EXERCISE:
Could you reproduce, word for word, everything below from the line containing "Si3N4, mobile interstitial" down to the line containing "When Ga replacing", with both of those lines included and no others?

◆ ◆ ◆

Wherever a method is named below, the value is a machine-learned estimate of what it would give, not a calculation or measurement. Some random noise has been added.

Applied to the complex formed by Sb replacing Si and an interstitial vanadium atom in zinc-blende SiGe (F-43m, an ordered alloy), surrogate DFT-HSE06 gives the pair binding energy (> 0 is attractive) for neutral defects as 0.20 eV.
For a substitutional Co impurity next to a substitutional Sb impurity in silicon, the binding energy (positive if they attract) (between neutral defects) expected from surrogate DFT-HSE06 is 1.6 eV.
Q: What is the surrogate DFT-HSE06 cumulative binding energy for the vacancy-dopant cluster PCV in diamond cubic Si (Fd-3m) (remark: all defects neutral)? A: 2.4 eV.
With the surrogate DFT-HSE06 functional, the binding energy (positive if they attract) (between neutral defects) for substitutional Fe paired with an interstitial Zr atom in diamond cubic silicon works out to 2.4 eV.
With the surrogate DFT-HSE06 functional, the binding energy (energy released on pairing) for neutral defects for S on Ge's site next to Se on Ge's site in diamond-cubic Ge (Fd-3m) works out to about 2.1 eV.
Checked the surrogate DFT-HSE06 trapping energy (energy released when the neutral cluster binds one more neutral interstitial) for the Hf_i defect trapped by a vacant site bordered by four Te in substitutional positions in diamond cubic Si (Fd-3m) and got about 0.52 eV.
Evaluating the E<sub>bind</sub> for neutral defects (positive means attraction) for the complex formed by substitutional Te and a Ru interstitial defect in α-Ge with surrogate DFT-HSE06 gives about 1.3 eV.
Result for a single AsZn2V defect in diamond cubic Si (Fd-3m, cubic), surrogate DFT-HSE06 level, total binding energy (energy released on assembling the neutral cluster from isolated neutral defects): 5.29 eV.
Note that the surrogate DFT-HSE06 E<sub>bind</sub> (neutral defects, positive = bound) for Co at an interstitial site next to Ba at the Si position in zinc-blende SiGe (ordered alloy phase) is about 2.32 eV.
With surrogate DFT-HSE06, the binding energy E$_b$ (neutral pair from neutral constituents, positive means attraction) for the $\mathrm{Zr_{i}}$–$\mathrm{Ni_{i}}$ center in diamond cubic Si (Fd-3m) is 0.9 eV.
Entry for the Ba-W pair (Ba_Si–W_Si) in Si-I: surrogate DFT-HSE06 binding energy (positive if they attract) (between neutral defects) = about 2.86 eV.
Surrogate-model predictions

iridium(111) on top of erbium arsenide (100); ML-predicted r²SCAN+rVV10; ideal work of separation (W_sep): 2.93 J/m2
platinum(100) on top of PrCd(100); ML-predicted r²SCAN+rVV10; ideal work of separation (W_sep): 4.85 J/m2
Machine-learning estimates, not calculations

SiC, interstitial P [+1], 3C | ML-estimated r2SCAN | activation energy for migration: 1.87 eV
zinc-blende GaAs, F substituting for As and the O_i defect side by side | ML-estimated HSE06 (remark: shallow levels aren't counted) | +2/0 charge-state transition energy above the VBM: 0.64 eV
HfO2 (space group Pca21), Ba_Hf-V_Hf pair | estimated HSE06 (remark: shallow levels aren't counted) | 0/-2 level relative to the VBM: 1.69 eV
Hf0.5Zr0.5O2 in hafnia's polar orthorhombic form, with Hf and Zr in alternate (001) planes, Ga_O substitutional defect directly beside the K-on-Hf substitution | estimated HSE06 | binding energy for Ga_O(+1) + K_Hf(-3) → Ga_O–K_Hf(-2): 1.63 eV
Si3N4, mobile interstitial Re in charge state +1, β-phase | ML-r2SCAN | migration enthalpy: 1.09 eV
hexagonal La2O3, interstitial fluorine atom complexed with an interstitial vanadium atom | ML-HSE | binding energy (positive if they attract) (F_i(-1) + vanadium_i(+1) → F_i–vanadium_i(0)): 0.46 eV
zinc-blende ZnSe, N replacing a Se atom next to an extra, interstitial C atom | estimated HSE06 (remark: shallow levels aren't counted) | E(+1/0) − E_VBM: 1.37 eV
θ-Al2O3, W_Al + V_Al complex in the 0 charge state | ML-r2SCAN | rate-limiting migration barrier: 3.05 eV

Surrogate-model predictions

We ran ML-estimated HSE06 on the 1NN complex of Si at a site normally held by C with Au on the C sublattice in 4H-SiC (remark: shallow levels aren't counted) and found that its thermodynamic charge transition level (-1/-2) from the valence band is 2.7 eV.
When Ga replacing a B atom next to interstitial Cl in BN [F-43m] is calculated with ML-predicted HSE06 (remark: shallow levels aren't counted), the thermodynamic charge transition level (+1/0) from the valence band is 3.52 eV.
We ran surrogate HSE06 on interstitial Fe next to interstitial O in monoclinic HfO2 [P21/c] (remark: shallow levels aren't counted) and found that its transition level above valence band (+3/+2) is 1.35 eV.
When Ge on the Si site paired with Se at an O site in α-quartz SiO2 [P3221] is calculated with surrogate HSE06 (remark: shallow levels aren't counted), the ε(0/-1) referenced to the valence band edge is 6.79 eV.
When a complex of fluorine at an arsenic site and an In_Ga substitution in zinc-blende GaAs [F-43m] is calculated with surrogate HSE06 (remark: shallow levels aren't counted), the transition level above valence band (0/-2) is 1.29 eV.
We ran ML-HSE06 on Cl occupying one O site in the first coordination shell of an interstitial Fe atom in rhombohedral perovskite LaAlO3 (remark: shallow levels aren't counted) and found that its transition level above valence band (+4/+3) is 1.23 eV.
When an interstitial Co atom adjacent to an extra Co atom between lattice sites in diamond cubic Si is calculated with surrogate HSE06 (remark: shallow levels aren't counted), the ε(+1/0) − E_V is 0.77 eV.
When B on the Zr sublattice directly beside one F atom in an interstitial position in monoclinic ZrO2 [P21/c] is calculated with ML-predicted HSE06 (remark: shallow levels aren't counted), the 0/-2 level relative to the VBM is 1.83 eV.
When a Mn interstitial defect complexed with a vanadium interstitial defect in α-Al₂O₃ is calculated with estimated HSE06 hybrid DFT (remark: shallow levels aren't counted), the transition level above valence band (+2/+1) is 5.04 eV.
We ran ML-predicted HSE06 on the nearest-neighbour configuration of the Mo-on-Ga substitution and Te occupying one O site in β-Ga2O3 (remark: shallow levels aren't counted) and found that its +3/+2 level relative to the VBM is 1.39 eV.
When a complex of C occupying one Ge site and an extra F atom between lattice sites at nearest-neighbour separation in rutile GeO2 [P42/mnm] is calculated with ML-predicted HSE06 (remark: shallow levels aren't counted), the location of ε(0/-1) above the valence band edge is 1.59 eV.
When the As_W-Nb_W pair in 2H-WS2 [P63/mmc] is calculated with ML-predicted HSE06 (remark: shallow levels aren't counted), the transition level for -1/-2 relative to the VBM is 0.7 eV.
When a complex of Na substituting for Zr and Zr on the O site in zircon, ZrSiO4 is calculated with estimated HSE06 (remark: shallow levels aren't counted), the transition level above valence band (+1/-1) is 3.54 eV.
We ran ML-predicted HSE06 on Cu on In's site next to interstitial Mn in c-In2O3 (remark: shallow levels aren't counted) and found that its thermodynamic charge transition level (+3/+2) from the valence band is 0.65 eV.
We ran ML-predicted HSE06 on the nearest-neighbour pair of Sr at a site normally held by Ga and substitutional Sn on the Ga site in crystalline InGaZnO4, with Ga and Zn ordered in rows (remark: shallow levels aren't counted) and found that its transition level above valence band (+2/+1) is 0.14 eV.
We ran ML-predicted HSE06 on tungsten substituting for aluminum beside tantalum in place of one aluminum atom in wurtzite AlN (remark: shallow levels aren't counted) and found that its ε(+2/+1) − E_V is 3.19 eV.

Surrogate-model predictions

estimated r²SCAN+rVV10 run on trigonal Ta₂C(0001)/trigonal CaZn₂As₂(0001) (remark: this method failed a lab check: work of separation) finished: W_sep = 2.6 J/m^2
estimated r²SCAN+rVV10 run on Fd-3m Si(100) on Fd-3m ZnCr2O4(100) finished: W_sep = 2.93 J/m^2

◆ ◆ ◆

RESPONSE FOR THIS EXERCISE:
Si3N4, mobile interstitial Re in charge state +1, β-phase | ML-r2SCAN | migration enthalpy: 1.09 eV
hexagonal La2O3, interstitial fluorine atom complexed with an interstitial vanadium atom | ML-HSE | binding energy (positive if they attract) (F_i(-1) + vanadium_i(+1) → F_i–vanadium_i(0)): 0.46 eV
zinc-blende ZnSe, N replacing a Se atom next to an extra, interstitial C atom | estimated HSE06 (remark: shallow levels aren't counted) | E(+1/0) − E_VBM: 1.37 eV
θ-Al2O3, W_Al + V_Al complex in the 0 charge state | ML-r2SCAN | rate-limiting migration barrier: 3.05 eV

Surrogate-model predictions

We ran ML-estimated HSE06 on the 1NN complex of Si at a site normally held by C with Au on the C sublattice in 4H-SiC (remark: shallow levels aren't counted) and found that its thermodynamic charge transition level (-1/-2) from the valence band is 2.7 eV.
When Ga replacing a B atom next to interstitial Cl in BN [F-43m] is calculated with ML-predicted HSE06 (remark: shallow levels aren't counted), the thermodynamic charge transition level (+1/0) from the valence band is 3.52 eV.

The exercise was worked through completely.